Work task. Among the entries below, find the line with "DFT (r2SCAN) run on Zn5SeTe4", then quote it and each following line up to and including the line with "DFT (PBEsol) run on GeO₈Si₂Zr", and nothing else.

(Beginning of Data to examine)

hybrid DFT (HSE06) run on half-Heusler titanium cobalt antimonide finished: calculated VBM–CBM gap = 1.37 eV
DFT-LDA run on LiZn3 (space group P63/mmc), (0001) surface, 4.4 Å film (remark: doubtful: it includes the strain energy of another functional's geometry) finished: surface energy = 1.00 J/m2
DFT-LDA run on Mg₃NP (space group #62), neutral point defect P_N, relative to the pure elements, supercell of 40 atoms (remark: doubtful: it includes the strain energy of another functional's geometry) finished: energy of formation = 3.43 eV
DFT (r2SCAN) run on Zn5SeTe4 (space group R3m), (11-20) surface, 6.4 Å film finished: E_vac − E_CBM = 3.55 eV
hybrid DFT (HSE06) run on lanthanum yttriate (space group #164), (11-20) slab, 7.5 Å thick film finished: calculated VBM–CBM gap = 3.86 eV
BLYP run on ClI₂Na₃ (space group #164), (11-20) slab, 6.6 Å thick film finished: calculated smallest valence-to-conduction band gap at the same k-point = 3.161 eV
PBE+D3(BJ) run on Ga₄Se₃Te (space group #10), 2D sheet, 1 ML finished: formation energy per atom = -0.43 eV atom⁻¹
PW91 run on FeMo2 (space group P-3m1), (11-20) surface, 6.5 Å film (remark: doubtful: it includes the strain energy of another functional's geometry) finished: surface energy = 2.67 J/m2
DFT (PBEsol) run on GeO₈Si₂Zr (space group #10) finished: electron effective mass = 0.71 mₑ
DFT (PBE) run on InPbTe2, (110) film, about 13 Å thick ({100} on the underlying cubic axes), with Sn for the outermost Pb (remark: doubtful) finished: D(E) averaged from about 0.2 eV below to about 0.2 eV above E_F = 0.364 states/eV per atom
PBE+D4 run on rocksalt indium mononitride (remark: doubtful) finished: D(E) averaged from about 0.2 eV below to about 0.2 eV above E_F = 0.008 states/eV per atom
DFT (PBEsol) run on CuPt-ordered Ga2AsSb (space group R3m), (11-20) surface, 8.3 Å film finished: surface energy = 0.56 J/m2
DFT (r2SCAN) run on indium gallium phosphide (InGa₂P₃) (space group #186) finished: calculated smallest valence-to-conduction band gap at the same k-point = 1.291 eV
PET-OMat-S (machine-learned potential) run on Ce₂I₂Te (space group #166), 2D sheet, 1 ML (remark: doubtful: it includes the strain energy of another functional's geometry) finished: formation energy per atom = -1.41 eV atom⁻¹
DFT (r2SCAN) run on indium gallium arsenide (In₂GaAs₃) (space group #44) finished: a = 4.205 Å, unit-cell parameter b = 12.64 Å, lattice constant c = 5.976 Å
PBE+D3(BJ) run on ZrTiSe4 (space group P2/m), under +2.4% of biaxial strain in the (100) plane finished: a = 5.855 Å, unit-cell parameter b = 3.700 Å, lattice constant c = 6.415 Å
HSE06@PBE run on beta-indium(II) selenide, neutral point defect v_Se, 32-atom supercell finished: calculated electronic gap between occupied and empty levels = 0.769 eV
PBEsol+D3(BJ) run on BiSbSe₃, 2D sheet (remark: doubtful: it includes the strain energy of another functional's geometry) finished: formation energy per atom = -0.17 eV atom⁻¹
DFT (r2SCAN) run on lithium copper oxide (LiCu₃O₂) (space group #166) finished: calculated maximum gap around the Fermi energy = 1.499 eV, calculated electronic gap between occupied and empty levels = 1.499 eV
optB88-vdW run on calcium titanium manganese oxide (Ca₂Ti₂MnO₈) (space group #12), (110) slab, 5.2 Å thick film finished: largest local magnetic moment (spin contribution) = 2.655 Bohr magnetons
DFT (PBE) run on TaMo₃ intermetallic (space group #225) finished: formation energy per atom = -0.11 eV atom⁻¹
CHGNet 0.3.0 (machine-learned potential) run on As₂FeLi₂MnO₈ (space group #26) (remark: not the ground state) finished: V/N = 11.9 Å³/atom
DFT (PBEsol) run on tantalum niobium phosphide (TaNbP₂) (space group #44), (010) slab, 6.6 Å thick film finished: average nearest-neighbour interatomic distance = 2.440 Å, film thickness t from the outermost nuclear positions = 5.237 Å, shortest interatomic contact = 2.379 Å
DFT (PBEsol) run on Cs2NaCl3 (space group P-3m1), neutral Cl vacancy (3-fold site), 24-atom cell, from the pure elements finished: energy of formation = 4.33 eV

(End of Data to examine)

Task answer.
DFT (r2SCAN) run on Zn5SeTe4 (space group R3m), (11-20) surface, 6.4 Å film finished: E_vac − E_CBM = 3.55 eV
hybrid DFT (HSE06) run on lanthanum yttriate (space group #164), (11-20) slab, 7.5 Å thick film finished: calculated VBM–CBM gap = 3.86 eV
BLYP run on ClI₂Na₃ (space group #164), (11-20) slab, 6.6 Å thick film finished: calculated smallest valence-to-conduction band gap at the same k-point = 3.161 eV
PBE+D3(BJ) run on Ga₄Se₃Te (space group #10), 2D sheet, 1 ML finished: formation energy per atom = -0.43 eV atom⁻¹
PW91 run on FeMo2 (space group P-3m1), (11-20) surface, 6.5 Å film (remark: doubtful: it includes the strain energy of another functional's geometry) finished: surface energy = 2.67 J/m2
DFT (PBEsol) run on GeO₈Si₂Zr (space group #10) finished: electron effective mass = 0.71 mₑ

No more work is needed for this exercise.